◆ **Task brief**:
From the first line of the material through the line containing "O 6.948 2.492 6.707", restate everything word for word and nothing more.

◆ **Data listing**:
Relaxed structures from a DFT study of interstitial F in amorphous In-Ga-Zn oxide (In:Ga:Zn = 2:2:1)

They can include metastable forms and reference structures, such as a clean host or a free molecule. Learned potentials proposed many of the starting structures, and made any amorphous part.

A periodic cell (FGa28In28O98Zn14, charge -1), relaxed in r2SCAN:
169
Lattice="12.8972 0 0 0 12.8972 0 0 0 12.8972" pbc="T T T"
O 9.457 2.359 0.082
O 10.223 5.013 0.212
Ga 8.005 3.53 0.332
O 9.215 7.888 0.449
Zn 0.98 12.387 0.38
O 7.163 10.211 0.526
O 1.94 1.065 0.723
Ga 11.24 3.507 0.697
In 5.34 1.35 0.76
O 11.811 10.741 0.826
Ga 10.64 6.72 0.906
O 4.787 12.106 0.893
Ga 10.113 11.475 1.05
Ga 4.219 4.507 1.123
O 12.831 4.659 1.076
O 12.196 7.627 1.302
O 1.955 8.72 1.48
Ga 8.208 9.001 1.513
O 7.108 0.709 1.576
O 5.842 5.369 1.627
O 2.787 5.552 1.619
In 3.257 10.733 1.617
O 4.126 2.787 1.678
Zn 6.713 11.764 1.675
Zn 0.086 9.497 1.759
O 4.615 9.105 1.899
O 10.044 0.075 2.145
O 1.333 11.318 2.093
O 8.143 3.71 2.177
O 9.428 10.213 2.176
Ga 1.214 4.833 2.347
In 8.744 1.699 2.351
Zn 2.499 1.859 2.391
O 10.867 3.034 2.476
O 10.55 6.229 2.788
In 3.061 7.437 2.763
O 7.181 8.473 2.927
O 1.314 3.209 3.112
O 12.703 0.527 3.217
Zn 9.626 4.594 3.208
Ga 12.094 7.184 3.205
Ga 5.747 9.65 3.332
Ga 6.115 5.526 3.415
O 0.883 6.275 3.446
O 12.165 9.106 3.479
O 6.702 11.226 3.509
F 4.011 10.995 3.644
Ga 1.245 12.384 3.629
Ga 11.027 0.012 3.7
O 2.758 0.493 3.84
Zn 10.299 9.788 3.83
O 4.511 6.405 3.862
In 12.424 2.585 4.026
O 7.568 1.354 4.275
O 7.439 6.201 4.438
O 2.464 8.548 4.415
O 5.929 4.026 4.51
O 10.436 11.521 4.693
O 10.708 1.46 4.799
O 9.685 8.348 4.893
Ga 6.069 2.271 4.992
Zn 7.605 12.105 4.982
In 7.652 8.197 5.085
O 5.536 9.01 5.088
In 0.536 9.253 5.11
O 0.952 11.312 5.079
O 9.108 4.094 5.15
O 11.952 4.383 5.23
O 12.465 7.331 5.361
O 2.446 4.471 5.47
In 3.91 12.627 5.479
In 0.71 5.578 5.552
O 4.406 1.863 5.717
In 8.979 2.019 5.782
O 0.628 2.099 5.761
In 3.99 5.723 5.759
Ga 3.471 9.007 5.891
Zn 2.461 2.538 5.978
In 7.285 4.947 6.134
O 7.782 10.204 6.167
O 5.985 12.346 6.233
Ga 10.512 4.498 6.331
Ga 5.877 10.415 6.413
O 3.988 10.684 6.394
In 10.859 7.976 6.517
O 8.722 0.084 6.574
O 6.948 2.492 6.707
O 11.848 9.963 6.722
In 10.561 11.877 6.732
O 3.893 7.494 6.876
O 1.707 9.265 6.895
O 7.433 7.104 7.05
O 2.514 0.06 7.076
O 5.383 5.045 7.103
In 1.008 11.527 7.143
Zn 12.322 1.964 7.198
O 10.399 6.049 7.26
O 10.284 2.899 7.372
O 1.35 6.065 7.536
O 12.223 0.016 7.616
In 5.068 3.132 7.842
Zn 5.626 7.471 7.799
In 7.105 0.412 7.925
O 8.215 4.733 8.025
O 2.946 2.913 8.071
Ga 1.523 7.843 8.071
O 5.995 9.481 8.068
O 9.661 8.374 8.236
Ga 8.827 6.565 8.253
In 8.212 9.974 8.316
O 9.968 11.152 8.564
O 5.284 1.165 8.764
O 12.876 2.839 8.834
Ga 9.044 3.305 8.795
In 1.534 4.364 8.823
O 12.686 8.007 8.818
In 3.218 0.73 8.888
In 11.526 9.785 8.873
O 0.503 11.034 9.156
O 7.113 11.629 9.199
O 8.078 1.872 9.405
Zn 5.291 10.714 9.371
O 2.577 8.495 9.462
In 12.677 0.217 9.81
O 3.122 5.641 9.812
O 5.467 7.303 9.75
O 3.648 11.655 9.819
O 5.361 3.61 9.896
O 8.416 6.593 10.099
O 1.699 0.892 10.23
O 10.974 1.377 10.198
O 10.037 4.067 10.194
O 0.008 4.978 10.244
Ga 11.739 3.213 10.282
Ga 3.709 7.33 10.355
In 2.063 10.368 10.44
O 8.025 9.284 10.513
Ga 7.018 7.715 10.613
In 6.218 1.868 10.681
In 12.611 7.098 10.659
Ga 4.027 4.392 10.811
O 11.041 9.592 10.873
Ga 9.493 5.472 11.338
In 9.361 0.922 11.418
O 5.463 10.577 11.402
O 7.348 0.342 11.546
O 2.581 3.499 11.547
O 10.75 6.872 11.458
Zn 9.606 8.496 11.491
In 7.553 11.169 11.472
O 4.423 0.926 11.672
O 0.711 9.205 11.676
O 12.833 12.111 11.662
Zn 2.429 1.589 11.885
Ga 4.264 11.957 11.859
O 1.265 6.589 11.955
O 3.643 8.214 11.992
Ga 12.172 10.446 11.963
O 12.243 3.005 12.069
In 0.892 4.534 12.155
O 7.825 5.045 12.18
O 9.527 11.822 12.244
O 4.656 5.22 12.324
O 6.516 7.616 12.385
O 2.665 11.138 12.391
O 6.405 2.837 12.601
Ga 1.915 8.111 12.665
Ga 6.326 5.878 12.802
Zn 5.337 9.123 12.856

A periodic cell (FGa28In28O98Zn14, charge -1), relaxed in HSE06:
169
Lattice="12.8972 0 0 0 12.8972 0 0 0 12.8972" pbc="T T T"
O 9.482 2.348 0.076
O 10.269 5.035 0.19
Ga 8.029 3.501 0.317
O 9.215 7.902 0.449
Zn 0.977 12.387 0.393
O 7.171 10.213 0.523
O 1.95 1.058 0.717
In 5.331 1.359 0.739
Ga 11.28 3.532 0.7
O 11.822 10.752 0.827
Ga 10.61 6.727 0.932
O 4.768 12.109 0.89
Ga 4.226 4.512 1.141
O 12.888 4.645 1.062
Ga 10.127 11.478 1.068
O 12.171 7.624 1.304
O 1.955 8.703 1.476
Ga 8.215 9.017 1.52
O 7.079 0.701 1.557
O 5.857 5.359 1.638
In 3.254 10.728 1.603
O 4.133 2.784 1.665
O 2.808 5.564 1.656
Zn 6.67 11.758 1.671
Zn 0.08 9.486 1.762
O 4.612 9.095 1.89
O 1.343 11.309 2.097
O 10.032 0.081 2.166
O 8.184 3.666 2.159
O 9.445 10.212 2.183
In 8.695 1.661 2.356
Zn 2.503 1.846 2.391
Ga 1.232 4.833 2.362
O 10.937 3.067 2.475
O 10.533 6.231 2.8
In 3.094 7.46 2.756
O 7.185 8.484 2.925
O 1.335 3.209 3.124
O 12.712 0.523 3.239
Zn 9.666 4.551 3.207
Ga 12.088 7.175 3.193
Ga 5.744 9.648 3.33
Ga 6.109 5.531 3.426
O 0.834 6.247 3.466
O 12.172 9.085 3.488
O 6.695 11.221 3.502
F 4.012 10.954 3.613
Ga 1.244 12.364 3.638
Ga 11.03 0.039 3.712
O 2.762 0.458 3.842
Zn 10.314 9.803 3.847
O 4.505 6.399 3.868
In 12.445 2.591 4.034
O 7.559 1.348 4.277
O 2.455 8.515 4.424
O 5.962 4.013 4.489
O 7.416 6.215 4.455
O 10.487 11.536 4.709
O 10.696 1.494 4.781
O 9.671 8.373 4.909
Ga 6.063 2.271 5
Zn 7.576 12.116 4.983
In 7.647 8.202 5.084
O 5.547 9.008 5.082
In 0.535 9.238 5.117
O 0.95 11.29 5.087
O 9.103 4.094 5.152
O 11.959 4.37 5.276
O 12.46 7.345 5.401
O 2.429 4.516 5.491
In 3.894 12.641 5.499
In 0.686 5.596 5.572
O 4.395 1.861 5.699
In 8.974 2.023 5.778
O 0.639 2.089 5.758
In 3.983 5.742 5.764
Ga 3.456 9.006 5.89
Zn 2.46 2.583 5.974
In 7.276 4.949 6.126
O 7.771 10.213 6.166
O 5.969 12.35 6.236
Ga 10.496 4.501 6.34
Ga 5.87 10.419 6.399
O 3.986 10.683 6.354
In 10.84 7.987 6.519
O 8.724 0.095 6.569
O 6.938 2.478 6.703
O 11.846 9.959 6.742
In 10.555 11.88 6.74
O 3.904 7.501 6.865
O 1.704 9.259 6.897
O 7.418 7.109 7.046
O 2.51 0.023 7.1
O 5.371 5.005 7.064
In 0.985 11.521 7.143
Zn 12.337 1.96 7.2
O 10.378 6.062 7.249
O 10.264 2.902 7.369
O 12.218 0.01 7.623
O 1.337 6.076 7.555
Zn 5.628 7.516 7.797
In 7.104 0.418 7.917
In 5.064 3.127 7.853
O 8.212 4.737 8.001
O 2.944 2.924 8.07
Ga 1.499 7.854 8.083
O 5.988 9.508 8.059
Ga 8.808 6.572 8.243
O 9.639 8.381 8.229
In 8.203 9.985 8.304
O 9.962 11.14 8.549
O 5.272 1.161 8.756
O 12.869 2.861 8.825
Ga 9.029 3.312 8.783
In 1.536 4.37 8.814
O 12.68 8.022 8.846
In 3.217 0.72 8.886
In 11.516 9.787 8.88
O 0.503 11.038 9.158
O 7.119 11.637 9.183
O 8.048 1.888 9.366
Zn 5.304 10.736 9.379
O 2.568 8.497 9.465
O 5.458 7.332 9.745
In 12.688 0.21 9.816
O 3.123 5.634 9.835
O 3.642 11.652 9.831
O 5.346 3.587 9.901
O 8.385 6.571 10.084
O 1.7 0.906 10.213
O 10.989 1.361 10.214
O 10.033 4.06 10.183
O 0.025 4.975 10.236
Ga 11.734 3.205 10.276
Ga 3.705 7.331 10.346
In 2.061 10.367 10.436
O 8.015 9.286 10.514
In 12.596 7.063 10.646
Ga 7.015 7.712 10.61
In 6.236 1.855 10.668
Ga 4.033 4.386 10.825
O 11.033 9.635 10.875
Ga 9.496 5.472 11.323
In 9.398 0.903 11.447
O 10.723 6.885 11.388
O 5.476 10.589 11.407
O 7.393 0.336 11.5
Zn 9.613 8.512 11.483
In 7.561 11.168 11.476
O 2.591 3.505 11.571
O 4.442 0.917 11.669
O 0.718 9.23 11.683
O 12.835 12.121 11.664
Zn 2.433 1.592 11.878
Ga 4.261 11.952 11.86
O 1.231 6.601 11.956
O 3.635 8.197 11.987
Ga 12.181 10.456 11.963
O 12.249 3.025 12.057
In 0.903 4.54 12.137
O 7.853 5.041 12.209
O 4.68 5.192 12.339
O 9.526 11.823 12.273
O 6.511 7.594 12.375
O 2.673 11.124 12.387
O 6.436 2.81 12.58
Ga 1.907 8.116 12.653
Ga 6.344 5.862 12.815
Zn 5.341 9.107 12.845

Relaxed surfaces of Co3MoN4 (Pmn21)

Miller indices refer to the conventional cell with roughly a = 6.3 Å, b = 5.4 Å, c = 5.1 Å. A slab's termination, or an adsorbate's site, needn't be the most stable one. Unless it was free, the lattice is the bulk crystal's, which may come from another functional.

◆ **Response to this exercise**:
Relaxed structures from a DFT study of interstitial F in amorphous In-Ga-Zn oxide (In:Ga:Zn = 2:2:1)

They can include metastable forms and reference structures, such as a clean host or a free molecule. Learned potentials proposed many of the starting structures, and made any amorphous part.

A periodic cell (FGa28In28O98Zn14, charge -1), relaxed in r2SCAN:
169
Lattice="12.8972 0 0 0 12.8972 0 0 0 12.8972" pbc="T T T"
O 9.457 2.359 0.082
O 10.223 5.013 0.212
Ga 8.005 3.53 0.332
O 9.215 7.888 0.449
Zn 0.98 12.387 0.38
O 7.163 10.211 0.526
O 1.94 1.065 0.723
Ga 11.24 3.507 0.697
In 5.34 1.35 0.76
O 11.811 10.741 0.826
Ga 10.64 6.72 0.906
O 4.787 12.106 0.893
Ga 10.113 11.475 1.05
Ga 4.219 4.507 1.123
O 12.831 4.659 1.076
O 12.196 7.627 1.302
O 1.955 8.72 1.48
Ga 8.208 9.001 1.513
O 7.108 0.709 1.576
O 5.842 5.369 1.627
O 2.787 5.552 1.619
In 3.257 10.733 1.617
O 4.126 2.787 1.678
Zn 6.713 11.764 1.675
Zn 0.086 9.497 1.759
O 4.615 9.105 1.899
O 10.044 0.075 2.145
O 1.333 11.318 2.093
O 8.143 3.71 2.177
O 9.428 10.213 2.176
Ga 1.214 4.833 2.347
In 8.744 1.699 2.351
Zn 2.499 1.859 2.391
O 10.867 3.034 2.476
O 10.55 6.229 2.788
In 3.061 7.437 2.763
O 7.181 8.473 2.927
O 1.314 3.209 3.112
O 12.703 0.527 3.217
Zn 9.626 4.594 3.208
Ga 12.094 7.184 3.205
Ga 5.747 9.65 3.332
Ga 6.115 5.526 3.415
O 0.883 6.275 3.446
O 12.165 9.106 3.479
O 6.702 11.226 3.509
F 4.011 10.995 3.644
Ga 1.245 12.384 3.629
Ga 11.027 0.012 3.7
O 2.758 0.493 3.84
Zn 10.299 9.788 3.83
O 4.511 6.405 3.862
In 12.424 2.585 4.026
O 7.568 1.354 4.275
O 7.439 6.201 4.438
O 2.464 8.548 4.415
O 5.929 4.026 4.51
O 10.436 11.521 4.693
O 10.708 1.46 4.799
O 9.685 8.348 4.893
Ga 6.069 2.271 4.992
Zn 7.605 12.105 4.982
In 7.652 8.197 5.085
O 5.536 9.01 5.088
In 0.536 9.253 5.11
O 0.952 11.312 5.079
O 9.108 4.094 5.15
O 11.952 4.383 5.23
O 12.465 7.331 5.361
O 2.446 4.471 5.47
In 3.91 12.627 5.479
In 0.71 5.578 5.552
O 4.406 1.863 5.717
In 8.979 2.019 5.782
O 0.628 2.099 5.761
In 3.99 5.723 5.759
Ga 3.471 9.007 5.891
Zn 2.461 2.538 5.978
In 7.285 4.947 6.134
O 7.782 10.204 6.167
O 5.985 12.346 6.233
Ga 10.512 4.498 6.331
Ga 5.877 10.415 6.413
O 3.988 10.684 6.394
In 10.859 7.976 6.517
O 8.722 0.084 6.574
O 6.948 2.492 6.707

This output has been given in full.